All of the data is to be set down again without any alteration.

| Information supplied |
>>

- amorphous InGaZnO4 with a low mass density of 4.75 g cm⁻³, O vacancy (charge +1; the missing O was bonded to 2 In and 1 Ga; nearest metals In at 1.6 Å, Ga at 1.9 Å, Zn at 2.5 Å, In at 2.8 Å and Ga at 3.0 Å): DFT-r2SCAN (remark: not checked against measurements; a learned potential made the glass; this form is never the stable one in HSE06) standard deviation of the complete electron paramagnetic resonance line shape from hyperfine coupling to indium, gallium and hydrogen nuclei 192.7 mT, second-moment width √M2 of the full In, Ga and H ESR hyperfine envelope omitting the nucleus with the largest share of M2 18.5 mT, spin PR (fraction of the ~170-atom supercell) 0.056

Computed values

crystal; case; theory; remark; log10 of the site-normalized net reaction rate in s⁻¹ at 150 °C, with competing channels neglected; log10 of the site-normalized net reaction rate in s⁻¹ at 250 °C, with competing channels neglected; log10 of the site-normalized net reaction rate in s⁻¹ at 350 °C, with competing channels neglected
amorphous SiO2 with 4.1 OH/nm²; "reaction O-H* + HfCpCl3 → O-HfCl3* + CpH (HfCpCl3 = trichloro(cyclopentadienyl)hafnium) at a full inhibitor layer of acetic acid (bound by AcOH + OH* → C2H3O2* + H2O; 3.4 per nm²), 1.45 nm² cell, gas at 10 Pa"; transition-state theory on ωB97M-V//r2SCAN+rVV10; "not checked against measurements; one patch of a glass that a learned potential made; the slab has a lower form; with estimated vibrations"; -22.0; -18.2; -15.7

<<

| Written answer |
- amorphous InGaZnO4 with a low mass density of 4.75 g cm⁻³, O vacancy (charge +1; the missing O was bonded to 2 In and 1 Ga; nearest metals In at 1.6 Å, Ga at 1.9 Å, Zn at 2.5 Å, In at 2.8 Å and Ga at 3.0 Å): DFT-r2SCAN (remark: not checked against measurements; a learned potential made the glass; this form is never the stable one in HSE06) standard deviation of the complete electron paramagnetic resonance line shape from hyperfine coupling to indium, gallium and hydrogen nuclei 192.7 mT, second-moment width √M2 of the full In, Ga and H ESR hyperfine envelope omitting the nucleus with the largest share of M2 18.5 mT, spin PR (fraction of the ~170-atom supercell) 0.056

Computed values

crystal; case; theory; remark; log10 of the site-normalized net reaction rate in s⁻¹ at 150 °C, with competing channels neglected; log10 of the site-normalized net reaction rate in s⁻¹ at 250 °C, with competing channels neglected; log10 of the site-normalized net reaction rate in s⁻¹ at 350 °C, with competing channels neglected
amorphous SiO2 with 4.1 OH/nm²; "reaction O-H* + HfCpCl3 → O-HfCl3* + CpH (HfCpCl3 = trichloro(cyclopentadienyl)hafnium) at a full inhibitor layer of acetic acid (bound by AcOH + OH* → C2H3O2* + H2O; 3.4 per nm²), 1.45 nm² cell, gas at 10 Pa"; transition-state theory on ωB97M-V//r2SCAN+rVV10; "not checked against measurements; one patch of a glass that a learned potential made; the slab has a lower form; with estimated vibrations"; -22.0; -18.2; -15.7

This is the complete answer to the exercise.